» **Task brief**
Using the records below, repeat exactly the lines from the one holding "Si 21.346 7.887 1.544" through the one holding "C 16.407 -0.331 1.567", both ends included, and no others.

» **Records supplied**
Relaxed structures: amorphous SiO2/HfO2 with an oxide layer of 50% Pa and 50% Ti

Each slab has the added oxide between SiO2 below and HfO2 above. Learned potentials melted, quenched and relaxed it. DFT then relaxed only its middle, for up to 12 steps.

A slab (Hf24O114Pa4Si24Ti4), relaxed in r2SCAN:
170
Lattice="10.5 0 0 0 10.5 0 0 0 29" pbc="T T F"
O 3.003 5.303 5.093
O 2.218 7.992 5.126
O 0.328 6.162 5.326
O 0.389 10.054 5.363
O 3.948 2.685 5.647
Si 1.937 6.441 5.631
O 3.007 0.001 5.656
O 8.006 0.011 5.784
Si 4.059 4.326 5.939
O 5.602 4.932 5.873
O 9.13 8.247 5.852
Si 1.809 9.397 5.888
O 8.254 5.712 6.091
Si 9.46 9.825 6.147
Si 9.542 6.713 6.204
Si 3.913 1.186 6.365
O 5.473 0.71 6.521
Si 6.841 5.403 6.87
Si 6.946 0.243 7.027
O 2.064 6.485 7.256
O 3.537 4.511 7.42
O 1.465 8.93 7.451
O 9.767 10.467 7.637
O 6.519 6.773 7.694
O 10.076 6.903 7.731
O 3.166 1.264 7.811
O 7.048 4.171 7.926
O 6.835 9.361 7.897
O 7.665 1.368 7.979
Si 1.074 7.456 8.091
Si 9.141 1.09 8.653
Si 6.793 7.977 8.753
O 10.055 2.446 8.889
O 5.334 1.961 8.968
Si 3.426 4.555 8.99
Si 6.168 3.368 9.103
Si 3.969 1.108 9.22
O 2.157 3.568 9.246
O 4.392 10.071 9.405
O 4.909 4.276 9.585
O 3.203 6.017 9.596
O 8.24 8.089 9.577
O 0.926 7.377 9.701
Si 0.634 3.324 9.789
O 5.696 8.012 9.949
O 8.967 0.247 10.014
O 0.102 4.832 10.031
O 7.192 3.17 10.324
O 3.078 1.423 10.524
Si 4.641 9.064 10.639
Si 8.712 9.248 10.624
Si 0.512 6.228 10.792
O 3.327 8.185 10.991
Si 3.27 6.591 11.103
O 0.816 2.55 11.199
O 10.056 8.947 11.506
Si 2.021 1.607 11.744
O 1.855 6.12 11.739
O 7.51 9.477 11.688
Si 7.069 3.04 11.932
O 4.548 6.074 11.946
O 9.796 6.381 11.851
O 4.87 9.854 12.046
O 1.333 0.222 12.228
O 6.974 1.508 12.404
O 5.693 3.742 12.459
O 8.385 3.754 12.498
Si 0.031 9.901 12.744
Si 7.636 0.103 12.851
O 2.831 2.204 12.996
Ti 9.568 5.004 13.037
O 9.228 0.327 13.087
Si 5.164 5.132 13.095
O 0.677 4.378 13.633
O 6.359 5.735 13.985
O 3.874 4.858 14.111
O 6.779 10.096 14.139
O 0.428 9.205 14.167
Pa 4.604 10.104 14.18
O 4.186 7.945 14.427
Hf 3.268 3.012 14.748
O 9.057 5.358 14.711
O 4.863 1.783 14.866
O 9.702 2.479 14.9
O 2.796 0.037 15.16
Ti 0.252 3.902 15.348
Hf 7.266 5.513 15.727
Pa 3.377 6.62 15.741
O 1.622 2.75 15.77
O 8.883 0.047 15.944
O 7.86 7.383 16.128
Pa 0.731 10.065 16.135
O 7.013 3.338 16.187
O 1.716 5.325 16.298
O 5.225 10.031 16.364
Hf 8.692 2.102 16.5
O 5.32 5.955 16.488
O 2.548 8.379 16.543
O 4.236 3.639 16.625
Hf 5.459 2.041 16.779
O 9.453 4.068 16.887
Pa 7.728 9.194 17.085
Ti 3.603 9.825 17.416
O 10.127 8.832 17.519
O 7.137 1.033 17.738
O 10.136 1.459 17.734
O 1.856 10.484 17.703
O 3.976 1.176 17.909
O 3.367 6.359 18.136
O 6.283 8.194 18.138
O 7.158 5.512 18.249
Hf 5.001 4.937 18.273
O 0.003 6.26 18.264
Hf 1.733 5.088 18.407
Hf 9.082 4.804 18.7
O 5.705 3.075 18.802
O 3.982 8.935 18.938
O 3.261 3.896 19.125
O 0.412 3.794 19.215
O 8.415 8.604 19.354
O 8.47 3.132 19.53
Hf 10.278 7.834 19.451
Hf 10.363 1.903 19.633
Hf 6.979 7.148 19.646
Hf 7.01 1.74 19.707
Hf 3.552 2.008 19.671
Ti 3.054 7.623 19.834
O 1.583 8.625 19.828
O 1.74 1.239 20.125
O 5.198 6.152 20.072
O 8.736 0.747 20.216
O 1.814 6.129 20.169
O 8.781 6.214 20.192
O 5.212 0.933 20.262
O 3.45 2.138 21.828
O 6.947 2.139 21.824
O 10.448 2.14 21.825
O 3.45 7.386 21.811
O 6.953 7.389 21.81
O 10.457 7.386 21.809
O 3.453 4.857 22.011
O 6.951 4.86 22.003
O 10.452 4.859 22.009
O 3.451 10.111 22.015
O 6.95 10.113 22.019
O 10.453 10.113 22.013
Hf 1.702 0.727 22.307

Relaxed structures from a DFT study of B on C's site at the Si core of the basal 90° Shockley partial in SiC (P63mc)

They can include metastable forms and reference structures, such as a clean host or a free molecule. Learned potentials proposed many of the starting structures, and made any amorphous part.

The defect in the dipole's cell (BC447Si448, charge +2, net moment 1 μB), relaxed in r2SCAN:
896
Lattice="19.5527 -20.1928 -1.5565 17.7566 20.1928 1.5522 0 0 12.3107" pbc="T T T"
Si 8.972 -2.383 -0.185
C 8.887 -5.5 -0.064
C 17.572 -17.962 -0.022
Si 19.37 -17.341 -0.014
C 19.453 -15.449 -0.014
Si 15.949 -14.78 -0.017
Si 21.244 -14.827 -0.014
C 15.973 -12.895 -0.015
C 21.282 -12.925 -0.014
Si 14.213 -12.257 -0.016
Si 19.513 -12.288 -0.013
Si 24.852 -12.32 -0.02
C 14.206 -10.389 -0.015
C 19.519 -10.397 -0.011
C 24.862 -10.409 -0.013
Si 12.431 -9.777 -0.017
Si 17.743 -9.762 -0.012
Si 23.08 -9.77 -0.011
Si 28.431 -9.773 -0.015
C 12.411 -7.907 -0.02
C 17.718 -7.871 -0.009
C 23.067 -7.859 -0.006
C 28.436 -7.841 -0.009
Si 8.881 -7.346 -0.037
Si 14.17 -7.275 -0.012
Si 19.486 -7.245 -0.006
Si 24.847 -7.226 -0.005
Si 30.225 -7.211 -0.015
C 14.129 -5.4 -0.007
C 19.434 -5.354 -0.002
C 24.814 -5.317 0.001
C 30.242 -5.282 -0.018
Si 10.642 -4.882 -0.018
Si 5.404 -4.811 -0.022
Si 15.873 -4.745 -0.002
Si 21.197 -4.718 0
Si 26.598 -4.672 0.013
Si 32.064 -4.686 -0.014
C 10.651 -3.052 -0.007
C 5.484 -2.925 -0.02
C 15.777 -2.855 0.008
C 21.09 -2.819 0.003
C 26.531 -2.76 0.042
C 32.127 -2.769 -0.02
Si 13.989 -2.251 0.008
Si 3.783 -2.239 0.008
Si 19.269 -2.204 0.006
Si 24.666 -2.163 0.024
Si 30.334 -2.105 -0.027
C 13.792 -0.364 0.033
C 19.076 -0.317 0.013
C 24.396 -0.263 0.03
C 35.992 -0.301 -0.013
Si 22.566 0.352 0.026
C 4.048 -0.347 0.068
Si 5.929 0.242 0.121
Si 11.995 0.23 0.074
Si 9.407 0.205 1.203
C 8.068 -3.026 1.362
C 8.971 2.095 1.413
C 20.225 -17.981 1.528
C 22.118 -15.47 1.527
C 16.805 -15.428 1.521
Si 23.92 -14.857 1.521
Si 18.587 -14.806 1.523
C 13.331 -12.866 1.523
C 18.623 -12.911 1.525
C 23.952 -12.946 1.521
Si 16.861 -12.273 1.524
Si 22.178 -12.303 1.525
C 11.55 -10.398 1.523
C 16.86 -10.393 1.526
C 22.187 -10.403 1.528
C 27.538 -10.418 1.523
Si 9.773 -9.796 1.52
Si 15.086 -9.766 1.525
Si 20.406 -9.767 1.529
Si 25.757 -9.771 1.526
C 9.763 -7.936 1.509
C 15.062 -7.886 1.526
C 20.386 -7.867 1.532
C 25.754 -7.848 1.533
Si 11.528 -7.316 1.525
Si 16.823 -7.253 1.53
Si 22.161 -7.24 1.534
Si 27.54 -7.208 1.535
C 6.252 -5.454 1.514
C 11.507 -5.458 1.53
C 16.772 -5.369 1.536
C 22.113 -5.342 1.539
C 27.535 -5.284 1.545
Si 8.026 -4.873 1.456
Si 13.24 -4.781 1.532
Si 18.525 -4.729 1.539
Si 23.884 -4.704 1.541
Si 29.353 -4.654 1.531
C 2.879 -2.871 1.539
C 13.168 -2.892 1.546
C 18.418 -2.834 1.545
C 23.78 -2.8 1.548
C 29.385 -2.728 1.526
Si 6.368 -2.357 1.525
Si 11.395 -2.307 1.528
Si 16.613 -2.216 1.549
Si 21.944 -2.193 1.546
Si 33.094 -2.17 1.52
C 1.333 -0.317 1.546
C 21.73 -0.304 1.548
C 33.334 -0.274 1.49
Si 35.151 0.342 1.517
Si 25.199 0.469 1.549
Si 29.896 0.506 1.489
C 3.349 2.192 1.548
C 30.077 2.353 1.537
Si 5.182 2.793 1.543
Si 10.757 2.756 1.517
Si 31.873 2.928 1.531
C 5.248 4.693 1.534
C 10.692 4.658 1.532
C 16.077 4.711 1.546
C 21.412 4.744 1.549
C 31.926 4.802 1.533
Si 7.057 5.301 1.508
Si 12.473 5.314 1.542
Si 17.844 5.355 1.547
Si 28.439 5.484 1.539
C 7.077 7.223 1.527
C 12.446 7.225 1.542
C 17.803 7.249 1.545
C 23.127 7.276 1.545
C 28.431 7.338 1.536
Si 10.656 7.848 1.538
Si 16.015 7.87 1.544
Si 21.346 7.887 1.544
Si 26.655 7.93 1.542
C 10.657 9.769 1.542
C 16.007 9.765 1.544
C 21.331 9.763 1.542
C 26.645 9.784 1.535
Si 14.228 10.402 1.544
Si 19.558 10.396 1.543
Si 24.867 10.389 1.538
C 14.246 12.312 1.546
C 19.569 12.287 1.543
C 24.864 12.254 1.533
Si 16.036 12.93 1.545
Si 21.344 12.9 1.541
C 16.085 14.827 1.546
C 21.384 14.781 1.541
Si 17.884 15.45 1.547
Si 16.242 17.995 1.547
Si 27.519 -2.18 1.578
C 11.158 -0.419 1.595
C 16.407 -0.331 1.567
Si 3.147 0.301 1.564
Si 14.578 0.286 1.589
Si 19.915 0.325 1.551
C 14.393 2.178 1.554
C 19.749 2.216 1.55
C 25.001 2.314 1.56
Si 16.163 2.822 1.551
Si 21.488 2.863 1.55
Si 26.717 2.989 1.595
C 26.687 4.839 1.556
Si 23.158 5.4 1.55
C 17.99 17.348 1.552
B 27.616 -0.222 1.723
C 6.742 -0.523 1.757
C 8.275 -0.526 2.47
Si 8.805 -2.355 2.905
Si 8.88 -7.333 3.044
C 8.875 -5.475 3.019
Si 10.615 -4.825 3.05
C 30.733 -0.226 2.971
Si 32.529 0.377 3.025
Si 7.944 2.716 2.971
C 7.956 4.638 3.026
C 17.566 -17.962 3.056
Si 19.365 -17.34 3.063
C 19.45 -15.449 3.063
Si 15.956 -14.772 3.061
Si 21.242 -14.826 3.064
C 15.978 -12.89 3.063
C 21.28 -12.925 3.064
Si 14.214 -12.262 3.064
Si 19.512 -12.289 3.065
Si 24.854 -12.322 3.058
C 14.208 -10.394 3.065
C 19.518 -10.398 3.067
C 24.864 -10.41 3.065
Si 12.434 -9.782 3.062
Si 17.742 -9.764 3.067
Si 23.08 -9.771 3.067
Si 28.431 -9.772 3.064
C 12.417 -7.918 3.058
C 17.717 -7.872 3.069
C 23.067 -7.86 3.072
C 28.436 -7.841 3.073
Si 14.172 -7.276 3.063
Si 19.486 -7.246 3.072
Si 24.847 -7.227 3.073
Si 30.226 -7.211 3.072
C 14.132 -5.401 3.066
C 19.433 -5.355 3.077
C 24.813 -5.319 3.079
C 30.243 -5.283 3.077
Si 5.404 -4.816 3.063
Si 15.873 -4.743 3.075
Si 21.195 -4.719 3.079
Si 26.596 -4.67 3.089
Si 32.069 -4.692 3.069
C 5.49 -2.94 3.072
C 10.573 -2.932 3.058
C 15.773 -2.85 3.084
C 21.087 -2.822 3.085
C 26.525 -2.759 3.103
C 32.141 -2.786 3.067
Si 3.778 -2.248 3.078
Si 13.98 -2.245 3.09
Si 19.268 -2.204 3.085
Si 24.669 -2.171 3.076
Si 30.361 -2.11 3.051
C 3.966 -0.351 3.107
C 13.707 -0.364 3.145
C 19.073 -0.318 3.086
C 24.418 -0.273 3.059
C 35.984 -0.3 3.066
Si 5.763 0.239 3.145
Si 0.496 0.321 3.088
Si 17.26 0.312 3.095
Si 22.565 0.351 3.071
C 6.067 2.129 3.066
C 11.669 2.12 3.088
C 17.086 2.204 3.088
C 22.388 2.237 3.087
C 32.698 2.266 3.061
Si 2.486 2.828 3.089
Si 13.46 2.782 3.093
Si 18.838 2.842 3.085
Si 24.106 2.912 3.102
Si 34.486 2.878 3.067
Si 29.291 3.043 3.096
C 13.383 4.68 3.083
C 18.753 4.727 3.085
C 24.053 4.781 3.091
C 29.31 4.88 3.076
Si 9.761 5.275 3.066
Si 15.162 5.335 3.085
Si 20.509 5.373 3.085
Si 25.795 5.45 3.093
Si 31.082 5.461 3.075
C 9.759 7.204 3.076
C 15.126 7.238 3.084
C 20.47 7.259 3.083
C 25.777 7.312 3.081
Si 7.978 7.853 3.07
Si 13.335 7.859 3.083
Si 18.686 7.878 3.083
Si 23.999 7.906 3.081
Si 29.316 7.937 3.077
C 13.331 9.767 3.083
C 18.673 9.764 3.082
C 23.985 9.77 3.078
Si 11.551 10.415 3.081
Si 16.898 10.4 3.082
Si 22.211 10.392 3.08
C 11.562 12.344 3.084
C 16.915 12.299 3.083
C 22.215 12.27 3.079
Si 18.696 12.918 3.082
Si 23.987 12.872 3.072
Si 13.36 12.952 3.082
C 18.746 14.809 3.084
C 13.396 14.86 3.082
Si 20.533 15.428 3.083
Si 15.21 15.469 3.084
C 15.305 17.371 3.083
Si 18.902 17.979 3.091
Si 11.824 0.221 3.19
C 27.553 2.421 3.163
Si 27.841 0.612 3.508
Si 8.338 0.213 4.293
C 8.054 -3.004 4.496
Si 29.959 0.558 4.474
C 8.798 2.08 4.503
C 20.224 -17.979 4.601
Si 22.036 -17.362 4.607
C 22.117 -15.468 4.601
C 16.804 -15.43 4.6
Si 23.919 -14.855 4.596
Si 18.587 -14.807 4.603
C 13.325 -12.878 4.601
C 18.623 -12.912 4.604
C 23.952 -12.945 4.597
Si 16.86 -12.274 4.604
Si 22.178 -12.302 4.602
C 11.551 -10.399 4.6
C 16.859 -10.393 4.605
C 22.188 -10.402 4.606
C 27.537 -10.418 4.6
Si 9.773 -9.797 4.595
Si 15.086 -9.765 4.603
Si 20.407 -9.766 4.606
Si 25.758 -9.769 4.605
C 9.764 -7.938 4.582
C 15.061 -7.884 4.604
C 20.388 -7.865 4.61
C 25.755 -7.845 4.611
Si 11.527 -7.313 4.588
Si 16.822 -7.253 4.608
Si 22.163 -7.237 4.612
Si 27.54 -7.203 4.615
C 6.253 -5.46 4.596
C 11.506 -5.452 4.582
C 16.771 -5.368 4.613
C 22.118 -5.336 4.618
C 27.527 -5.269 4.629
Si 8.017 -4.864 4.555
Si 13.246 -4.792 4.606
Si 18.524 -4.728 4.617
Si 23.892 -4.696 4.62

Relaxed surfaces of BaMg2Cu9 (R-3m)

Miller indices refer to the conventional cell with roughly a = 5.1 Å, c = 24.7 Å. A slab's termination, or an adsorbate's site, needn't be the most stable one. Unless it was free, the lattice is the bulk crystal's, which may come from another functional.

A (10-11) slab with Ba4Cu9 beyond the crystal's formula (Ba6Cu27Mg4), relaxed in r2SCAN:
37
Lattice="5.117 0 0 -2.5585 8.1897 0 0 0 28.8764" pbc="T T F"
Ba 0 0.29 7.472
Ba 2.559 4.418 7.804
Cu 0 6.348 8.377
Cu 2.559 0.363 9.327
Cu 1.272 2.415 9.824
Cu 3.845 2.415 9.824
Cu 0 4.504 10.124
Cu -1.306 6.548 10.434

» **Solution for this task**
Si 21.346 7.887 1.544
Si 26.655 7.93 1.542
C 10.657 9.769 1.542
C 16.007 9.765 1.544
C 21.331 9.763 1.542
C 26.645 9.784 1.535
Si 14.228 10.402 1.544
Si 19.558 10.396 1.543
Si 24.867 10.389 1.538
C 14.246 12.312 1.546
C 19.569 12.287 1.543
C 24.864 12.254 1.533
Si 16.036 12.93 1.545
Si 21.344 12.9 1.541
C 16.085 14.827 1.546
C 21.384 14.781 1.541
Si 17.884 15.45 1.547
Si 16.242 17.995 1.547
Si 27.519 -2.18 1.578
C 11.158 -0.419 1.595
C 16.407 -0.331 1.567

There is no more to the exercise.